(Task instructions)
Go through the entries below and print, exactly, the lines starting at the one with "Hf 8.545 9.531 19.418" and ending at the one with "O 0.679 2.576 21.703", keeping both ends and no others.

(Stored data entries)
=== Begin Enclosure ===

Relaxed structures: amorphous SiO2/HfO2 with an oxide layer of 50% Mg and 50% Pm

Each slab has the added oxide between SiO2 below and HfO2 above. Learned potentials melted, quenched and relaxed it. DFT then relaxed only its middle, for up to 12 steps.

A slab (Hf24Mg4O106Pm4Si24), relaxed in r2SCAN:
162
Lattice="10.5 0 0 0 10.5 0 0 0 29" pbc="T T F"
O 7.371 4.934 5.41
O 4.651 5.591 5.382
O 2.756 3.813 5.618
O 6.246 7.569 5.597
O 1.428 1.684 5.657
O 9.384 2.866 5.652
O 9.777 0.232 5.922
Si 6.162 5.963 5.899
O 4.251 1.66 6.084
Si 10.389 1.69 6.226
Si 8.045 3.649 6.239
Si 3.29 5.213 6.201
O 2.093 6.323 6.213
O 6.211 10.37 6.223
Si 2.782 2.344 6.306
O 6.855 2.518 6.262
O 8.3 8.687 6.37
Si 6.706 8.83 6.543
O 0.492 8.458 6.56
Si 5.757 1.38 6.697
Si 9.676 9.382 6.806
Si 1.117 7.121 7.252
O 6.214 5.723 7.505
O 8.59 4.231 7.679
O 3.717 4.89 7.731
O 10.267 6.33 7.738
O 10.495 1.789 7.857
O 2.528 2.356 7.925
O 6.161 8.542 8.04
O 5.701 1.542 8.31
O 9.468 9.701 8.376
O 0.676 4.146 8.542
Si 9.78 4.975 8.504
Si 5.046 5.304 8.537
O 2.06 7.514 8.523
Si 1.121 2.605 8.699
O 5.501 4.046 9.434
O 4.846 6.637 9.438
Si 5.293 8.202 9.354
O 3.946 9.11 9.361
Si 5.719 2.437 9.657
Si 2.459 8.497 9.742
Si 10.076 9.449 9.83
O 1.24 9.647 9.77
O 9.218 5.377 9.971
O 1.215 2.197 10.219
O 9.685 7.96 10.308
O 4.395 1.951 10.504
O 7.034 2.141 10.497
O 6.178 8.415 10.753
O 9.649 0.05 10.913
Si 9.37 6.568 11.045
Mg 1.119 0.627 11.18
O 2.501 7.912 11.186
O 7.938 6.707 11.844
Pm 7.638 0.677 12.009
Si 4.184 1.577 12.034
Si 6.471 7.389 12.029
O 2.983 0.401 12.141
O 0.063 6.267 12.087
O 5.242 6.407 12.341
Mg 3.477 7.327 12.631
O 5.475 0.929 12.771
Mg 4.362 4.658 12.916
O 3.761 2.788 13.01
O 0.641 3.919 13.047
O 2.647 5.628 12.998
Si 1.059 5.519 13.149
O 0.948 10.039 13.196
O 6.62 8.381 13.342
O 8.071 2.606 13.541
Si 2.562 10.121 13.539
O 8.798 10.071 13.701
O 3.159 8.707 13.973
O 5.803 4.042 14.139
Hf 9.917 3.234 14.307
Si 10.226 10.271 14.286
Si 7.328 3.803 14.425
O 8.511 4.935 14.399
O 0.579 6.114 14.594
O 2.882 0.555 14.841
O 0.031 1.318 14.758
Pm 4.937 1.871 14.942
Si 6.184 8.66 14.883
O 5.535 10.112 15.153
Pm 9.259 6.915 15.391
O 5.167 7.604 15.571
O 0.023 9.244 15.57
Mg 1.692 1.819 15.835
O 7.529 8.514 15.865
O 7.497 3.218 15.957
O 0.402 3.492 15.997
O 3.231 2.944 16.176
Pm 3.701 9.028 16.369
O 1.77 0.4 17.342
O 8.982 5.525 17.357
O 8.841 0.213 17.537
O 5.486 2.432 17.451
O 2.112 5.308 17.596
Hf 0.189 9.602 17.551
O 5.444 4.985 17.68
O 5.52 10.073 17.729
Hf 7.106 3.704 17.85
Hf 3.682 3.787 17.833
Hf 0.258 4.263 17.76
Hf 7.351 9.274 17.752
O 1.443 8.161 18.018
O 9.263 8.174 18.041
O 9.194 3.077 18.365
O 3.949 7.538 18.476
O 1.49 2.944 18.569
O 6.969 7.638 18.888
Hf 2.191 6.637 19.042
Hf 5.4 1.091 19.066
Hf 5.396 6.385 19.117
Hf 8.794 6.528 19.094
Hf 2.128 1.164 19.199
Hf 8.819 1.324 19.214
O 3.797 2.388 19.28
O 7.053 2.358 19.364
O 0.193 0.192 19.534
O 0.185 5.638 19.499
O 7.276 5.169 19.566
O 7.288 10.389 19.628
O 3.709 5.227 19.677
O 3.681 10.429 19.672
O 1.963 1.171 21.276
O 5.458 1.17 21.27
O 8.967 1.173 21.269
O 1.964 6.42 21.273
O 5.461 6.421 21.273
O 8.964 6.424 21.27
O 1.962 3.898 21.466
O 5.459 3.899 21.462
O 8.96 3.901 21.463
O 1.964 9.147 21.465
O 5.46 9.149 21.469
O 8.963 9.153 21.465
Hf 0.21 5.018 21.756
Hf 3.71 5.019 21.758
Hf 7.21 5.018 21.756
Hf 0.214 10.269 21.757
Hf 3.711 10.267 21.762
Hf 7.211 10.266 21.756
Hf 1.961 2.434 22.858
Hf 5.459 2.433 22.852
Hf 8.961 2.432 22.851
Hf 1.962 7.683 22.856
Hf 5.461 7.682 22.857
Hf 8.962 7.685 22.853
O 0.211 1.143 23.228
O 3.712 1.144 23.231
O 7.212 1.143 23.221
O 0.212 6.395 23.224
O 3.711 6.393 23.228
O 7.213 6.394 23.225
O 0.209 3.584 23.282
O 3.711 3.585 23.284
O 7.208 3.582 23.278
O 0.212 8.836 23.282
O 3.71 8.834 23.288
O 7.212 8.834 23.282

A slab (Hf24Mg4O106Pm4Si24), relaxed in r2SCAN:
162
Lattice="10.5 0 0 0 10.5 0 0 0 29" pbc="T T F"
O 0.847 8.879 5.251
O 0.932 1.259 5.466
O 0.265 6.257 5.578
O 2.784 7.264 5.593
Si 1.23 7.497 6.021
Si 0.783 10.255 6.102
O 1.045 3.868 6.171
O 8.918 4.305 6.24
O 5.348 8.243 6.203
O 4.71 5.647 6.331
Si 4.135 7.156 6.45
Si 10.377 4.962 6.485
Si 1.398 2.364 6.596
O 9.794 10.191 6.698
O 8.168 1.87 6.822
O 2.973 2.084 6.897
O 4.761 0.127 6.987
O 6.418 3.913 7.018
O 2.071 10.156 7.12
Si 7.937 3.423 7.195
O 7.31 9.97 7.203
Si 5.804 9.42 7.271
Si 8.584 0.428 7.445
Si 3.33 0.616 7.527
Si 5.347 4.935 7.646
O 1.03 7.616 7.651
O 0.608 2.029 7.976
O 10.328 5.417 8.047
O 3.703 7.353 8.009
O 4.253 4.157 8.556
O 5.888 6.121 8.669
O 8.192 3.64 8.768
Si 0.256 6.779 8.816
O 5.713 8.797 8.775
O 9.165 0.664 8.967
O 3.46 0.611 9.134
Si 4.938 7.411 9.065
Si 0.019 1.48 9.358
O 9.485 7.573 9.408
O 1.275 6.309 9.989
O 1.107 0.665 10.157
Si 8.469 3.214 10.281
O 9.987 2.645 10.384
Si 2.676 0.688 10.537
O 4.284 7.339 10.529
Pm 3.762 4.104 10.734
O 7.47 2.05 11.01
Si 9.399 8.009 10.989
O 3.081 9.796 11.247
O 2.99 2.075 11.309
O 10.169 9.383 11.255
O 8.061 4.29 11.444
Si 3.442 8.275 11.599
O 7.927 8.315 11.577
Si 1.133 6.249 11.675
O 10.069 6.734 11.81
O 1.751 4.747 11.967
O 2.174 7.443 12.051
Pm 8.807 0.169 12.327
Si 7.083 3.184 12.252
O 5.56 3.696 12.362
O 4.474 8.353 12.809
Mg 7.577 7.777 13.342
O 0.212 1.107 13.368
O 7.672 2.54 13.595
Pm 1.813 3.06 13.736
O 0.87 6.424 13.961
O 7.472 9.688 14.04
O 3.968 1.808 14.202
O 10.431 9.121 14.173
O 6.044 7.096 14.345
Si 4.677 7.955 14.337
O 3.373 4.556 14.448
Mg 5.046 3.535 14.467
Si 0.579 0.085 14.602
O 8.859 7.06 14.679
Si 10.41 7.537 14.691
O 2.226 10.41 14.678
O 4.915 9.628 14.881
Si 3.696 0.484 15.083
O 3.508 7.377 15.202
Hf 2.197 5.85 15.448
Si 6.587 9.737 15.377
O 1.003 4.099 15.755
Mg 7.32 6.493 15.779
O 10.43 0.796 15.889
Pm 8.167 2.394 15.898
O 6.466 4.078 15.941
O 6.628 0.674 16.092
O 0.723 7.564 16.113
O 6.778 8.5 16.405
O 3.856 0.809 16.607
O 2.277 5.693 17.458
O 9.574 2.96 17.611
O 7.346 6.12 17.662
Mg 0.418 0.773 17.81
O 9.613 9.363 17.78
Hf 5.423 0.895 17.887
O 4.558 2.864 17.882
Hf 0.759 4.229 17.915
O 4.866 6.129 17.9
O 4.585 9.336 17.902
Hf 6.001 4.363 18.014
O 10.138 6.035 18.008
O 7.042 2.324 18.084
Hf 0.552 7.994 18.102
O 1.608 2.324 18.311
Hf 5.971 7.864 18.256
O 1.639 9.826 18.34
O 6.816 10.175 18.794
Hf 3.331 6.012 19.288
Hf 8.621 6.06 19.332
Hf 8.603 2.726 19.373
Hf 3.223 2.763 19.384
O 2.129 7.631 19.379
Hf 3.256 9.388 19.364
Hf 8.545 9.531 19.418
O 7.366 4.4 19.519
O 2.065 4.443 19.575
O 7.417 7.757 19.605
O 4.214 0.847 19.692
O 9.569 0.88 19.739
O 9.89 4.265 19.845
O 4.632 4.372 19.854
O 4.618 7.773 19.894
O 9.9 7.834 19.874
O 3.406 2.581 21.506
O 8.653 2.579 21.503
O 3.401 6.073 21.509
O 8.65 6.073 21.51
O 3.404 9.572 21.51
O 8.653 9.57 21.508
O 0.679 2.576 21.703
O 5.93 2.574 21.698
O 0.676 6.075 21.712
O 5.928 6.073 21.706
O 0.678 9.572 21.706
O 5.928 9.573 21.703
Hf 4.816 0.825 21.992
Hf 10.067 0.824 21.99
Hf 4.813 4.324 21.991
Hf 10.063 4.324 21.995
Hf 4.813 7.822 21.993
Hf 10.064 7.824 21.999
Hf 2.151 2.575 23.09
Hf 7.401 2.575 23.087
Hf 2.15 6.073 23.095
Hf 7.399 6.072 23.093
Hf 2.149 9.572 23.094
Hf 7.399 9.572 23.091
O 1.004 0.825 23.517
O 3.444 0.826 23.462
O 6.253 0.826 23.516
O 8.692 0.826 23.457
O 1.001 4.322 23.522
O 3.442 4.324 23.465
O 6.251 4.323 23.516
O 8.692 4.323 23.467
O 1.001 7.826 23.526
O 3.441 7.823 23.463
O 6.251 7.824 23.519
O 8.691 7.824 23.469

=== End Enclosure ===

(Answer space)
Hf 8.545 9.531 19.418
O 7.366 4.4 19.519
O 2.065 4.443 19.575
O 7.417 7.757 19.605
O 4.214 0.847 19.692
O 9.569 0.88 19.739
O 9.89 4.265 19.845
O 4.632 4.372 19.854
O 4.618 7.773 19.894
O 9.9 7.834 19.874
O 3.406 2.581 21.506
O 8.653 2.579 21.503
O 3.401 6.073 21.509
O 8.65 6.073 21.51
O 3.404 9.572 21.51
O 8.653 9.57 21.508
O 0.679 2.576 21.703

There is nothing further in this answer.